> _WHAT YOU ARE ASKED TO DO_
In the records that follow, the lines from the one containing "of 1.81 mₑ." to the one containing "of 5.70 eV.", inclusive, are to be given again exactly.

> _AVAILABLE RECORDS_
# Surrogate-model predictions for known or invented materials (not simulated directly)

With ML-r2SCAN+rVV10 with HSE06 band edges, we obtain for Cd(0001) on SiO2(101) (α-cristobalite structure) a barrier height Φ$_{Bn}$ of 3.33 eV.
Calculations on Ba2PdC4 [I4/mmm] with ML-DFT-PBEsol yield a rigidity modulus of 22.3 GPa.
With an ML model of a dielectric-dependent hybrid with spin–orbit coupling, we obtain for the CaTi$_{0.5}$Sn$_{0.5}$O$_3$–Y$_{0.5}$La$_{0.5}$ScO$_3$ heterointerface on a (001) K$_{0.5}$Ag$_{0.5}$Ta$_{0.5}$Nb$_{0.5}$O$_3$ substrate (remark: this method failed a lab check) a CBM of La$_{0.5}$Y$_{0.5}$ScO$_3$ relative to CaSn$_{0.5}$Ti$_{0.5}$O$_3$ of 1.66 eV.
Calculations on BiAuSn [I4/mmm, tetragonal] with ML-r2SCAN+rVV10 yield a Drude plasma energy ħΩ_p of 6.97 eV.
With ML-r2SCAN+rVV10, we obtain for the ThLiSb$_2$ (001) surface [I4/mmm, tetragonal] a work function Φ of 3.67 eV.
With ML-DFT-r2SCAN, we obtain for a-HfO$_2$ with a crystalline AgPd overlayer (remark: a learned potential made the glass) a work of adhesion W$_{ad}$ for rigid separation of 0.80 J/m2.
Calculations on the interface between WRh$_3$ and Ge(111) with ML-DFT-r2SCAN yield a specific interfacial energy of 0.22 J/m2.
With ML-DFT-r2SCAN, we obtain for amorphous Co61Si37W2 (remark: a learned potential made the glass; the modulus is about 15% above a fully relaxed glass's) a modulus of elasticity of 193 GPa.
With ML-r2SCAN with HSE06 band edges, we obtain for substitutional Li on the Cd site in Ni$_7$CdO$_8$ [Cm, monoclinic] (growth conditions most conducive to defect formation) (remark: further charges may be stable) a defect formation energy E^f for a mid-gap Fermi level of -0.81 eV.
With ML-r2SCAN+rVV10, we obtain for the MgLi$_2$Si (110) surface [P$\bar{4}$3m, cubic] a γ$_{surf}$ of 0.88 J/m2.
With ML-DFT-r2SCAN, we obtain for the interface between TiC and Cd$_2$SeTe(110) a specific interfacial energy of 0.75 J/m2.
With ML-DFT-r2SCAN, we obtain for LaZr2SiTe2 [P-4m2] a bulk modulus of 80 GPa.
Calculations on a neutral La vacancy in La$_4$SrN$_5$ [Immm, orthorhombic] (at the La-rich extreme) with ML-DFT-r2SCAN yield an E$_{form}$ of 6.66 eV.
Calculations on the calcium titanium oxide (100) surface [Pnma, orthorhombic] (from the bulk band edges) with ML-DFT-HSE06 yield a valence band maximum below the vacuum level of 7.56 eV.
Calculations on W$_3$Co$_{23}$V$_3$Mn$_3$ [P$\bar{6}$m2, hexagonal] with ML-DFT-r2SCAN yield a formation energy per atom of 0.01 eV atom⁻¹.
Calculations on the AlP$_{0.5}$As$_{0.5}$–Ga$_{0.6875}$In$_{0.3125}$P heterointerface on a (001) ZnSe substrate with ML-HSE06 with spin–orbit coupling (remark: this method failed a lab check) yield a CBM of In$_{0.3125}$Ga$_{0.6875}$P relative to AlAs$_{0.5}$P$_{0.5}$ of 0.37 eV.
Calculations on Hf$_5$Mn$_6$S$_{16}$ [I4/mmm, tetragonal] with ML-r2SCAN+rVV10 yield a hole effective mass of 1.81 mₑ.
With ML-DFT-HSE06, we obtain for substitutional O on the As site in BaLiAs [P$\bar{6}$m2, hexagonal] (remark: further charges may be stable) a (0/+) defect level above the top of the valence band of 1.14 eV.
With ML-DFT-HSE06, we obtain for B$_5$H$_{10}$BrN$_3$O [P$\bar{1}$, triclinic] a predicted E$_{gap}$ of 5.70 eV.
Calculations on the Mn–W exchange defect in MnW$_4$Nb$_5$ [P4/mmm, tetragonal] (charge: 0) with ML-DFT-r2SCAN yield an antisite pair formation energy (nearby sites) of -0.19 eV.
With ML-r2SCAN+rVV10, we obtain for amorphous Se$_{48}$Sb$_{27}$Ge$_{14}$S$_{11}$ (remark: a learned potential made the glass) a modulus of elasticity of 18.6 GPa.
With an ML model of the study of adsorption in HSE06+D4 (starting from r2SCAN's structures), we obtain for the TiMnCu$_2$ (110) surface [Fm$\bar{3}$m, cubic] an E$_{ads}$(O) from HSE06+D4 of -2.35 eV.
Calculations on Ir$_3$Ni$_2$CuFe$_3$S$_{12}$ [P$\bar{4}$3m, cubic] with ML-DFT-HSE06 yield a predicted E$_{gap}$ of 0.30 eV.
Calculations on amorphous Zr$_{0.37}$La$_{0.36}$Hf$_{0.27}$O$_{1.64}$N$_{0.12}$ with ML-DFT-r2SCAN (remark: a learned potential made the glass) yield a static relative permittivity of 23.7.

{"formula": "Mn₂Ca₄SbF₁₆", "sg": "Cmc2₁, #36", "case": "at 300 K", "xc": "ML-r2SCAN+U", "C_v-weighted anharmonic phonon linewidth as % of frequency": 6.42}
{"formula": "Cu₃FeGe₄S₂O₆", "sg": "P2₁/c, #14", "case": "at 300 K", "xc": "ML-r2SCAN+U", "C_v-weighted anharmonic phonon linewidth as % of frequency": 5.76}
{"formula": "Li2ZnO2", "sg": "P63/mmc", "case": "at 300 K", "xc": "ML-r2SCAN+rVV10", "C_v-weighted anharmonic phonon linewidth as % of frequency": 2.02}
{"formula": "zinc diphosphide", "sg": "P2₁/c, #14", "case": "at 300 K", "xc": "ML-DFT-r2SCAN", "C_v-weighted anharmonic phonon linewidth as % of frequency": 0.82}
{"formula": "silver scandium telluride (AgSc₅Te₈)", "sg": "F4̄3m, #216", "case": "at 300 K", "xc": "ML-r2SCAN+rVV10", "C_v-weighted anharmonic phonon linewidth as % of frequency": 2.00}
{"formula": "cesium rubidium chloride (Cs₃Rb₄Cl₉)", "sg": "C2, #5", "case": "at 300 K", "xc": "ML-r2SCAN+rVV10", "C_v-weighted anharmonic phonon linewidth as % of frequency": 7.57}
{"formula": "potassium copper arsenide (K₂CuAs)", "sg": "P3₂, #145", "case": "at 300 K", "xc": "ML-DFT-r2SCAN", "C_v-weighted anharmonic phonon linewidth as % of frequency": 3.73}
{"formula": "hafnium tin oxide (HfSn₃O₈)", "sg": "Cmmm, #65", "case": "at 300 K", "xc": "ML-DFT-r2SCAN", "C_v-weighted anharmonic phonon linewidth as % of frequency": 0.88}
{"formula": "Ca4As2Te", "sg": "Fd-3m", "case": "at 300 K", "xc": "ML-r2SCAN+rVV10", "C_v-weighted anharmonic phonon linewidth as % of frequency": 1.42}
{"formula": "BaPb3GeN4", "sg": "Cm", "case": "at 300 K", "xc": "ML-DFT-r2SCAN", "C_v-weighted anharmonic phonon linewidth as % of frequency": 3.08}
{"formula": "niobium pentoxide", "sg": "C2/c, #15", "case": "at 300 K", "xc": "ML-DFT-r2SCAN", "C_v-weighted anharmonic phonon linewidth as % of frequency": 1.99}
{"formula": "potassium tungsten sulfide (K₂WS₄)", "sg": "Pnma, #62", "case": "at 300 K", "xc": "ML-r2SCAN+rVV10", "C_v-weighted anharmonic phonon linewidth as % of frequency": 7.49}
{"formula": "aluminum copper tin oxide (Al₄CuSnO₉)", "sg": "P2/c, #13", "case": "at 300 K", "xc": "ML-DFT-r2SCAN", "C_v-weighted anharmonic phonon linewidth as % of frequency": 1.20}
{"formula": "Ge₅Se₇", "sg": "P3̄, #147", "case": "at 300 K", "xc": "ML-r2SCAN+rVV10", "C_v-weighted anharmonic phonon linewidth as % of frequency": 1.72}
{"formula": "calcium manganese oxide (CaMn₂O₄)", "sg": "P2₁/m, #11", "case": "at 300 K", "xc": "ML-r2SCAN+U", "C_v-weighted anharmonic phonon linewidth as % of frequency": 2.05}
{"formula": "PbSb₂Te₄", "sg": "R3̄m, #166", "case": "at 300 K", "xc": "ML-r2SCAN+rVV10", "C_v-weighted anharmonic phonon linewidth as % of frequency": 3.91}
{"formula": "bismuth gallium oxide (BiGa₃O₆)", "sg": "P2₁/c, #14", "case": "at 300 K", "xc": "ML-DFT-r2SCAN", "C_v-weighted anharmonic phonon linewidth as % of frequency": 3.33}
{"formula": "lutetium aluminum oxide (Lu₃AlO₆)", "sg": "R3̄, #148", "case": "at 300 K", "xc": "ML-DFT-r2SCAN", "C_v-weighted anharmonic phonon linewidth as % of frequency": 1.45}
{"formula": "GaSiSe₃", "sg": "P3̄1m, #162", "case": "at 300 K", "xc": "ML-r2SCAN+rVV10", "C_v-weighted anharmonic phonon linewidth as % of frequency": 3.80}
{"formula": "BiB3O6", "sg": "Pca21", "case": "at 300 K", "xc": "ML-DFT-r2SCAN", "C_v-weighted anharmonic phonon linewidth as % of frequency": 1.17}
{"formula": "sodium lead scandium oxide (NaPb₅ScO₁₂)", "sg": "P2₁/m, #11", "case": "at 300 K", "xc": "ML-r2SCAN+rVV10", "C_v-weighted anharmonic phonon linewidth as % of frequency": 3.43}
{"formula": "Ca₃ScO₃P", "sg": "P6₃/mmc, #194", "case": "at 300 K", "xc": "ML-DFT-r2SCAN", "C_v-weighted anharmonic phonon linewidth as % of frequency": 2.78}
{"formula": "Ca2CoCrO5", "sg": "Pnma", "case": "at 300 K", "xc": "ML-r2SCAN+U", "C_v-weighted anharmonic phonon linewidth as % of frequency": 2.42}
{"formula": "YFeBiO4F", "sg": "Fmm2", "case": "at 300 K", "xc": "ML-DFT-r2SCAN", "C_v-weighted anharmonic phonon linewidth as % of frequency": 3.91}
{"formula": "potassium zinc vanadium oxide (KZn₄VO₇)", "sg": "P6₃mc, #186", "case": "at 300 K", "xc": "ML-DFT-r2SCAN", "C_v-weighted anharmonic phonon linewidth as % of frequency": 4.09}
{"formula": "K₂Rb₂SeO₅", "sg": "P4₂/mnm, #136", "case": "at 300 K", "xc": "ML-DFT-r2SCAN", "C_v-weighted anharmonic phonon linewidth as % of frequency": 6.23}
{"formula": "Mg₁₀NaSb₆P", "sg": "P2₁, #4", "case": "at 300 K", "xc": "ML-DFT-r2SCAN", "C_v-weighted anharmonic phonon linewidth as % of frequency": 4.78}
{"formula": "calcium zinc oxide (CaZnO₂)", "sg": "P4̄m2, #115", "case": "at 300 K", "xc": "ML-DFT-r2SCAN", "C_v-weighted anharmonic phonon linewidth as % of frequency": 1.79}
{"formula": "strontium copper oxide (SrCu₃O₄)", "sg": "Pm3̄n, #223", "case": "at 300 K", "xc": "ML-DFT-r2SCAN", "C_v-weighted anharmonic phonon linewidth as % of frequency": 1.38}
{"formula": "Ge₂MnCoO₅", "sg": "C2/c, #15", "case": "at 300 K", "xc": "ML-r2SCAN+U", "C_v-weighted anharmonic phonon linewidth as % of frequency": 2.39}
{"formula": "Ag2O3", "sg": "R-3c", "case": "at 300 K", "xc": "ML-DFT-r2SCAN", "C_v-weighted anharmonic phonon linewidth as % of frequency": 1.24}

Task: estimate the ML-r²SCAN with HSE06 band edges result for a TiCu/4H-SiC (0001) Schottky contact (remark: this method failed a lab check).
Answer: n-type Schottky barrier height 1.22 eV

Q: What does ML-r²SCAN+rVV10 give for an orthorhombic FeAs$_{2}$ (101)/orthorhombic BiF$_{3}$ (010) stack (remark: this method failed a lab check)?
A: The ideal work of separation (W$_{sep}$) is 0.66 J/m².

Q: What does ML-r²SCAN give for HfFe2Pd6 (Fmmm)?
A: The formation energy is -0.40 eV atom⁻¹.

Q: What does ML-r²SCAN give for MgScGe (Pnma)?
A: The unscreened plasma frequency is 2.72 eV.

Q: What does ML-r²SCAN+rVV10 give for a CoAl (110) coating on SrO (001) (remark: this method failed a lab check)?
A: The separation work is 0.88 J/m².

Q: What does ML-r²SCAN give for Zr$_{2}$K$_{4}$TeSe$_{6}$ (Pm)?
A: The high-frequency dielectric constant ε$_{∞}$ (r2SCAN) is 6.06.

Q: What does an ML model of a dielectric-dependent hybrid + spin-orbit coupling give for the interface of NaTa$_{0.5}$Sb$_{0.5}$O$_{3}$ with Sr$_{0.5}$Pb$_{0.5}$Hf$_{0.5}$Ti$_{0.5}$O$_{3}$, pseudomorphic on LSAT(001) (remark: this method failed a lab check)?
A: The valence band offset of NaTa$_{0.5}$Sb$_{0.5}$O$_{3}$ with respect to Sr$_{0.5}$Pb$_{0.5}$Hf$_{0.5}$Ti$_{0.5}$O$_{3}$ is -1.81 eV.

Task: estimate the ML-r²SCAN+rVV10 result for Nb$_{6}$Rb$_{3}$SBr$_{17}$ (P4/nmm).
Answer: formation energy -1.36 eV atom⁻¹

Task: estimate the ML-r²SCAN result for SnSc$_{8}$S$_{4}$(110) (I4/m).
Answer: workfunction 3.11 eV

Task: estimate the ML-r²SCAN with HSE06's shift result for amorphous La85Ba15 oxynitride with 55% N (remark: a learned potential made the glass; this method failed a lab check).
Answer: estimated E$_{g}$ (Tauc) 2.51 eV

Q: What does ML-r²SCAN+U give for Fe$_{6}$Mo$_{2}$CaSr$_{7}$O$_{24}$ (Amm2)?
A: The formation energy is -2.44 eV atom⁻¹.

Task: estimate the ML-r²SCAN+rVV10 result for SnCd$_{2}$Ca$_{2}$GeS$_{8}$(100) (P$\bar{1}$).
Answer: E$_{surf}$ 0.49 J/m²

Task: estimate the ML-r²SCAN result for Ba5NiAg (C2/c).
Answer: estimated bandgap 0.00 eV

Task: estimate the ML-HSE06 result for CsSbI$_{4}$ (C2/c).
Answer: estimated bandgap 2.68 eV

Task: estimate the ML-r²SCAN+rVV10 with HSE06 band edges result for the hexagonal BN (0001)/tetragonal Sr$_{4}$P$_{2}$O (001) heterointerface.
Answer: valence band offset of BN with respect to Sr$_{4}$P$_{2}$O -3.24 eV

Q: What does ML-r²SCAN give for a neutral In vacancy in MoIn7 (P-6m2) (In-rich)?
A: The formation energy is 0.46 eV.

Task: estimate the ML-r²SCAN result for amorphous Hf52Al26Si13La9 oxide (remark: a learned potential made the glass).
Answer: low-frequency dielectric constant 14.7

Task: estimate the ML-r²SCAN result for a-Hf$_{19.8}$Y$_{10.5}$La$_{5.8}$O$_{64}$ (remark: a learned potential made the glass).
Answer: low-frequency dielectric constant 20.2

Q: What does ML-r²SCAN on a learned potential's paths give for Ta diffusion via vacancies in TaLiTe$_{3}$O$_{12}$ (P1) (ion charge: 1, path: the easiest)?
A: The migration energy barrier is 3.03 eV.

Task: estimate the ML-r²SCAN+rVV10 result for C$_{14}$H$_{12}$CoP$_{4}$O$_{5}$ (C2/m).
Answer: average electron effective mass 10.6 mₑ

Q: What does ML-PBEsol give for WVSr$_{2}$O$_{6}$ (P4/mmm)?
A: The room-temperature resistivity is 26.3 μΩ·cm.

Task: estimate the ML-r²SCAN+rVV10 with HSE06 band edges result for cubic ScSb (100) on top of orthorhombic AlTaO$_{4}$ (010) (remark: this method failed a lab check).
Answer: n-type Schottky barrier height 0.70 eV

Task: estimate the ML-r²SCAN result for HfTa2C (Cmmm).
Answer: formation energy -0.48 eV atom⁻¹

Q: What does ML-r²SCAN give for Zr2Ti8Ga4AsIr10 (Cm)?
A: The unscreened plasma frequency is 1.84 eV.

Task: estimate the ML-RPBE result for the (01-18) surface of Ti11B24As (R-3m).
Answer: E$_{ads}$(H) from RPBE -0.81 eV

Task: estimate the ML-r²SCAN+rVV10 result for a-Mg$_{31}$Ti$_{12.7}$O$_{56.3}$ (remark: a learned potential made the glass).
Answer: formation energy -3.07 eV atom⁻¹

Task: estimate the ML-r²SCAN result for $\mathrm{Vac_{Hf}}^{0}$ in SnPtHf (F$\bar{4}$3m) (Hf-rich conditions).
Answer: formation energy 4.94 eV

Q: What does ML-r²SCAN give for a-Ta$_{17.2}$B$_{15.9}$O$_{66.9}$ (remark: a learned potential made the glass)?
A: The low-frequency dielectric constant is 11.1.

Task: estimate the ML-r²SCAN result for Sc3TiNi4 (P4/mmm).
Answer: formation energy -0.42 eV atom⁻¹

Task: estimate the ML-r²SCAN result for MgZn2As2 (P-3m1).
Answer: static dielectric constant ε$_{0}$ 28.6

Q: What does ML-r²SCAN, from the Fermi surface give for Ga$_{3}$Ni$_{4}$Li (C2)?
A: The mean plasma frequency is 4.48 eV.

Q: What does ML-r²SCAN+rVV10 give for a V (110) coating on CoSi$_{2}$ (110) (remark: this method failed a lab check)?
A: The separation work is 4.91 J/m².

> _SOLUTION TO THIS TASK_
Calculations on Hf$_5$Mn$_6$S$_{16}$ [I4/mmm, tetragonal] with ML-r2SCAN+rVV10 yield a hole effective mass of 1.81 mₑ.
With ML-DFT-HSE06, we obtain for substitutional O on the As site in BaLiAs [P$\bar{6}$m2, hexagonal] (remark: further charges may be stable) a (0/+) defect level above the top of the valence band of 1.14 eV.
With ML-DFT-HSE06, we obtain for B$_5$H$_{10}$BrN$_3$O [P$\bar{1}$, triclinic] a predicted E$_{gap}$ of 5.70 eV.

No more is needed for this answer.